WHAT YOU ARE ASKED TO DO:
Lines from the top of the entries through the line that has "G0W0@r2SCAN predicts that β-MgPd₃" must be duplicated exactly, and no others.
=== Section Start ===
DFT results

G0W0@r2SCAN predicts that Cu₂Te [No. 194] has a lifetime of electrons at 2 eV by G0W0 of 8.6 fs, an inelastic mean free path of electrons at 2 eV by G0W0 of 8.7 nm, an inelastic mean free path of electrons at 5 eV by G0W0 of 2.5 nm, a lifetime of holes at 2 eV by G0W0 of 8.2 fs and an inelastic mean free path of holes at 2 eV by G0W0 of 2.1 nm.

G0W0@r2SCAN predicts that ordered Ba₀.₅Ca₀.₅Ag₂ [No. 191] has a lifetime of electrons at 2 eV by G0W0 of 4.6 fs, an inelastic mean free path of electrons at 2 eV by G0W0 of 1.9 nm, an inelastic mean free path of electrons at 5 eV by G0W0 of 0.6 nm, a lifetime of holes at 2 eV by G0W0 of 4.6 fs and an inelastic mean free path of holes at 2 eV by G0W0 of 2.3 nm.

G0W0@r2SCAN predicts that AgAuZn2 [I-4m2] has a lifetime of electrons at 2 eV by G0W0 of 22.0 fs, an inelastic mean free path of electrons at 2 eV by G0W0 of 26.6 nm, an inelastic mean free path of electrons at 5 eV by G0W0 of 5.8 nm, a lifetime of holes at 2 eV by G0W0 of 14.5 fs and an inelastic mean free path of holes at 2 eV by G0W0 of 16.5 nm.

G0W0@r2SCAN predicts that β-MgPd₃ [No. 221] has a lifetime of electrons at 2 eV by G0W0 of 7.3 fs, an inelastic mean free path of electrons at 2 eV by G0W0 of 5.7 nm, an inelastic mean free path of electrons at 5 eV by G0W0 of 2.3 nm, a lifetime of holes at 2 eV by G0W0 of 2.4 fs and an inelastic mean free path of holes at 2 eV by G0W0 of 0.6 nm.

G0W0@r2SCAN gives MgAu4Zn3 [R3] a lifetime of electrons at 2 eV by G0W0 of 19.5 fs, an inelastic mean free path of electrons at 2 eV by G0W0 of 15.4 nm, an inelastic mean free path of electrons at 5 eV by G0W0 of 4.1 nm, a lifetime of holes at 2 eV by G0W0 of 12.3 fs and an inelastic mean free path of holes at 2 eV by G0W0 of 10.9 nm.

G0W0@r2SCAN gives GaAl₂C [No. 166] a lifetime of electrons at 2 eV by G0W0 of 16.0 fs, an inelastic mean free path of electrons at 2 eV by G0W0 of 17.1 nm, an inelastic mean free path of electrons at 5 eV by G0W0 of 3.1 nm, a lifetime of holes at 2 eV by G0W0 of 11.1 fs and an inelastic mean free path of holes at 2 eV by G0W0 of 7.8 nm.

G0W0@r2SCAN predicts that Ta₂NbB₂ [No. 65] has a lifetime of electrons at 2 eV by G0W0 of 18.3 fs, an inelastic mean free path of electrons at 2 eV by G0W0 of 10.2 nm, an inelastic mean free path of electrons at 5 eV by G0W0 of 1.0 nm, a lifetime of holes at 2 eV by G0W0 of 10.2 fs and an inelastic mean free path of holes at 2 eV by G0W0 of 2.9 nm.

G0W0@r2SCAN predicts that Zr₅N₄ [No. 87] (start: r²SCAN) has a lifetime of electrons at 2 eV by G0W0 of 7.0 fs, an inelastic mean free path of electrons at 2 eV by G0W0 of 3.3 nm, a lifetime of holes at 2 eV by G0W0 of 4.3 fs, an inelastic mean free path of holes at 2 eV by G0W0 of 1.8 nm and an inelastic mean free path of electrons at 5 eV by G0W0 of 0.6 nm.

G0W0@r2SCAN predicts that TiHg₂ [No. 164] has a lifetime of electrons at 2 eV by G0W0 of 1.5 fs, an inelastic mean free path of electrons at 2 eV by G0W0 of 0.6 nm, an inelastic mean free path of electrons at 5 eV by G0W0 of 1.0 nm, a lifetime of holes at 2 eV by G0W0 of 3.2 fs and an inelastic mean free path of holes at 2 eV by G0W0 of 2.9 nm.

G0W0@r2SCAN gives AuGa₂ [No. 225] a lifetime of electrons at 2 eV by G0W0 of 17.6 fs, an inelastic mean free path of electrons at 2 eV by G0W0 of 18.5 nm, an inelastic mean free path of electrons at 5 eV by G0W0 of 4.1 nm, a lifetime of holes at 2 eV by G0W0 of 9.4 fs and an inelastic mean free path of holes at 2 eV by G0W0 of 9.4 nm.

G0W0@r2SCAN predicts that YTiSi [No. 129] (start: r²SCAN) has a lifetime of electrons at 2 eV by G0W0 of 4.5 fs, an inelastic mean free path of electrons at 2 eV by G0W0 of 1.2 nm, a lifetime of holes at 2 eV by G0W0 of 4.2 fs, an inelastic mean free path of holes at 2 eV by G0W0 of 0.9 nm and an inelastic mean free path of electrons at 5 eV by G0W0 of 0.4 nm.

G0W0@r2SCAN gives Ba₃N [No. 193] (start: r²SCAN) a lifetime of electrons at 2 eV by G0W0 of 1.9 fs, an inelastic mean free path of electrons at 2 eV by G0W0 of 0.5 nm, a lifetime of holes at 2 eV by G0W0 of 6.8 fs, an inelastic mean free path of holes at 2 eV by G0W0 of 0.6 nm and an inelastic mean free path of electrons at 5 eV by G0W0 of 0.2 nm.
=== Section End ===
EXERCISE RESULT:
DFT results

G0W0@r2SCAN predicts that Cu₂Te [No. 194] has a lifetime of electrons at 2 eV by G0W0 of 8.6 fs, an inelastic mean free path of electrons at 2 eV by G0W0 of 8.7 nm, an inelastic mean free path of electrons at 5 eV by G0W0 of 2.5 nm, a lifetime of holes at 2 eV by G0W0 of 8.2 fs and an inelastic mean free path of holes at 2 eV by G0W0 of 2.1 nm.

G0W0@r2SCAN predicts that ordered Ba₀.₅Ca₀.₅Ag₂ [No. 191] has a lifetime of electrons at 2 eV by G0W0 of 4.6 fs, an inelastic mean free path of electrons at 2 eV by G0W0 of 1.9 nm, an inelastic mean free path of electrons at 5 eV by G0W0 of 0.6 nm, a lifetime of holes at 2 eV by G0W0 of 4.6 fs and an inelastic mean free path of holes at 2 eV by G0W0 of 2.3 nm.

G0W0@r2SCAN predicts that AgAuZn2 [I-4m2] has a lifetime of electrons at 2 eV by G0W0 of 22.0 fs, an inelastic mean free path of electrons at 2 eV by G0W0 of 26.6 nm, an inelastic mean free path of electrons at 5 eV by G0W0 of 5.8 nm, a lifetime of holes at 2 eV by G0W0 of 14.5 fs and an inelastic mean free path of holes at 2 eV by G0W0 of 16.5 nm.

G0W0@r2SCAN predicts that β-MgPd₃ [No. 221] has a lifetime of electrons at 2 eV by G0W0 of 7.3 fs, an inelastic mean free path of electrons at 2 eV by G0W0 of 5.7 nm, an inelastic mean free path of electrons at 5 eV by G0W0 of 2.3 nm, a lifetime of holes at 2 eV by G0W0 of 2.4 fs and an inelastic mean free path of holes at 2 eV by G0W0 of 0.6 nm.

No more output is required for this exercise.